— HOW TO COMPLETE THIS TASK —
The lines from the start of the records below through the line containing "Cu 3.634 6.294 7.056" are to be copied exactly, both ends included, with nothing added.

— DATASET RECORDS —
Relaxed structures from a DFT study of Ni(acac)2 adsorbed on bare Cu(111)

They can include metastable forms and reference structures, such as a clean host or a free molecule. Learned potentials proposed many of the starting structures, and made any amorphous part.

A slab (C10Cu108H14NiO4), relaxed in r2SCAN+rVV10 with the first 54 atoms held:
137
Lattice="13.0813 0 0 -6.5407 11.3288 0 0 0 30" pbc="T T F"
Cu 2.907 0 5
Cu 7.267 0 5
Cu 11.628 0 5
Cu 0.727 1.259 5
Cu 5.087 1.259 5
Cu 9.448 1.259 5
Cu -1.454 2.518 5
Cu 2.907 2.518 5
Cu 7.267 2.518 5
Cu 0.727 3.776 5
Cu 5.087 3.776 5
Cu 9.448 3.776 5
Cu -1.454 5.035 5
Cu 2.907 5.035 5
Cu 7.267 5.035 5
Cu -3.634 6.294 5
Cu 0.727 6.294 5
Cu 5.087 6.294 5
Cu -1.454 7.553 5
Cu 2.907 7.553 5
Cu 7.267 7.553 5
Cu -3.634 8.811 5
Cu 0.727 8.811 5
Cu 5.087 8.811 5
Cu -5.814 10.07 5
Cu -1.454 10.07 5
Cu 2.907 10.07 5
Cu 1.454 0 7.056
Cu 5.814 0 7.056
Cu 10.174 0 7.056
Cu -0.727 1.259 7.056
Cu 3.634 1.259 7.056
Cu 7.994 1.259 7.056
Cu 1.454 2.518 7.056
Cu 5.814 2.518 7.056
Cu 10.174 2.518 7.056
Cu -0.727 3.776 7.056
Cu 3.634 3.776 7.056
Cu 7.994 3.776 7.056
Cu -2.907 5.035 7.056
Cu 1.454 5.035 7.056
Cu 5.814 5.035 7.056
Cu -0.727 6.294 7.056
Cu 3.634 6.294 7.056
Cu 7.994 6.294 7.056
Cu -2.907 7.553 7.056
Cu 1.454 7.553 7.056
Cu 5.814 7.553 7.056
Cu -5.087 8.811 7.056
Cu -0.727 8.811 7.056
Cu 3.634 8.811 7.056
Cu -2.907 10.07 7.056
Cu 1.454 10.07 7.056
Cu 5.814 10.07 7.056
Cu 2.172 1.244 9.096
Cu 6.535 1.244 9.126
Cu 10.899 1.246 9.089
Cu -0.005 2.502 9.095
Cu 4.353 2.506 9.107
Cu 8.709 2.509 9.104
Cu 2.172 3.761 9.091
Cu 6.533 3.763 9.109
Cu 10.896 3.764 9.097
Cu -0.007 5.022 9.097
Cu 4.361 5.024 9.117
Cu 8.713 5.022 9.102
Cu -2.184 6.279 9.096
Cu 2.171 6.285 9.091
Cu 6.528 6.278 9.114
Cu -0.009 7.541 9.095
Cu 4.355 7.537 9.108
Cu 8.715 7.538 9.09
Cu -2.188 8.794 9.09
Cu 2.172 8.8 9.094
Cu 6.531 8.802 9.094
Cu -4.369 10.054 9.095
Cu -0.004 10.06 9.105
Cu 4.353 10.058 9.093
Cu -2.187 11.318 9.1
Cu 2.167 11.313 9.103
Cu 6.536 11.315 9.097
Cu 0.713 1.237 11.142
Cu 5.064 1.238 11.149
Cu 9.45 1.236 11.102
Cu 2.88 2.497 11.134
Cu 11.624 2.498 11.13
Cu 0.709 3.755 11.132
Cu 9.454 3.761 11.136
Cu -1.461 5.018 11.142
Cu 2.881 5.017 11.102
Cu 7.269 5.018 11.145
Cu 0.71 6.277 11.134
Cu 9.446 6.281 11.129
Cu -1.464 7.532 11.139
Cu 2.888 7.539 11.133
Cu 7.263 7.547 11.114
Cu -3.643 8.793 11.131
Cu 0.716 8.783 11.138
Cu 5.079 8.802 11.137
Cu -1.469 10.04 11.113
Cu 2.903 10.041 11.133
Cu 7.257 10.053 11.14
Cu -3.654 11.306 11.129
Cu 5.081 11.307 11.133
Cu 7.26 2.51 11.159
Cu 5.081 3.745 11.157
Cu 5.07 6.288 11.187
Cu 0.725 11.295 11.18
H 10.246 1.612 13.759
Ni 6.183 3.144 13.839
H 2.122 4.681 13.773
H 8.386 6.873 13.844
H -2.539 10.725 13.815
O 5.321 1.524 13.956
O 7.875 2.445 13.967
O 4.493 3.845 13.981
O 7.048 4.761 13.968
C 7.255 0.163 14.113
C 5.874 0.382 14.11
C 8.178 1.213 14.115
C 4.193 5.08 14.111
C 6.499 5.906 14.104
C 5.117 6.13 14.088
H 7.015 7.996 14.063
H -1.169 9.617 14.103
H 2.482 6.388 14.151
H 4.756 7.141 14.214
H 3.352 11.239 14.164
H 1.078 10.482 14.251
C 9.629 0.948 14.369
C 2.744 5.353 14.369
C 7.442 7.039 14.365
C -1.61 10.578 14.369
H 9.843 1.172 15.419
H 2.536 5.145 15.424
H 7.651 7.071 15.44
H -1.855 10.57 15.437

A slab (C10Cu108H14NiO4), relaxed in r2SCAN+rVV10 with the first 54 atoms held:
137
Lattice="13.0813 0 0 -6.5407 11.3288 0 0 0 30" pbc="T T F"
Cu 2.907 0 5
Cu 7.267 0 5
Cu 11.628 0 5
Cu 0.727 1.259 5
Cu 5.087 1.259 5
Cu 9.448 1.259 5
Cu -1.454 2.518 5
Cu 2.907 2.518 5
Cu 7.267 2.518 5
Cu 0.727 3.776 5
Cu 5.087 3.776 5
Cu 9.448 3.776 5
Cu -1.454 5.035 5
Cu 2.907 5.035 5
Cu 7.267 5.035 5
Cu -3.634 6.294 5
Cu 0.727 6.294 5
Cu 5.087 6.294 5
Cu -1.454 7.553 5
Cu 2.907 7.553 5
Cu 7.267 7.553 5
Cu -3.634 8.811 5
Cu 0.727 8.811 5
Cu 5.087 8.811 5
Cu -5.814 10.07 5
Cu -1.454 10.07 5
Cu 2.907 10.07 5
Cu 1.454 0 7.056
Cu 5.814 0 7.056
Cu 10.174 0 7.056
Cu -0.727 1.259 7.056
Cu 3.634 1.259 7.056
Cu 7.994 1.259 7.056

— RESPONSE AREA —
Relaxed structures from a DFT study of Ni(acac)2 adsorbed on bare Cu(111)

They can include metastable forms and reference structures, such as a clean host or a free molecule. Learned potentials proposed many of the starting structures, and made any amorphous part.

A slab (C10Cu108H14NiO4), relaxed in r2SCAN+rVV10 with the first 54 atoms held:
137
Lattice="13.0813 0 0 -6.5407 11.3288 0 0 0 30" pbc="T T F"
Cu 2.907 0 5
Cu 7.267 0 5
Cu 11.628 0 5
Cu 0.727 1.259 5
Cu 5.087 1.259 5
Cu 9.448 1.259 5
Cu -1.454 2.518 5
Cu 2.907 2.518 5
Cu 7.267 2.518 5
Cu 0.727 3.776 5
Cu 5.087 3.776 5
Cu 9.448 3.776 5
Cu -1.454 5.035 5
Cu 2.907 5.035 5
Cu 7.267 5.035 5
Cu -3.634 6.294 5
Cu 0.727 6.294 5
Cu 5.087 6.294 5
Cu -1.454 7.553 5
Cu 2.907 7.553 5
Cu 7.267 7.553 5
Cu -3.634 8.811 5
Cu 0.727 8.811 5
Cu 5.087 8.811 5
Cu -5.814 10.07 5
Cu -1.454 10.07 5
Cu 2.907 10.07 5
Cu 1.454 0 7.056
Cu 5.814 0 7.056
Cu 10.174 0 7.056
Cu -0.727 1.259 7.056
Cu 3.634 1.259 7.056
Cu 7.994 1.259 7.056
Cu 1.454 2.518 7.056
Cu 5.814 2.518 7.056
Cu 10.174 2.518 7.056
Cu -0.727 3.776 7.056
Cu 3.634 3.776 7.056
Cu 7.994 3.776 7.056
Cu -2.907 5.035 7.056
Cu 1.454 5.035 7.056
Cu 5.814 5.035 7.056
Cu -0.727 6.294 7.056
Cu 3.634 6.294 7.056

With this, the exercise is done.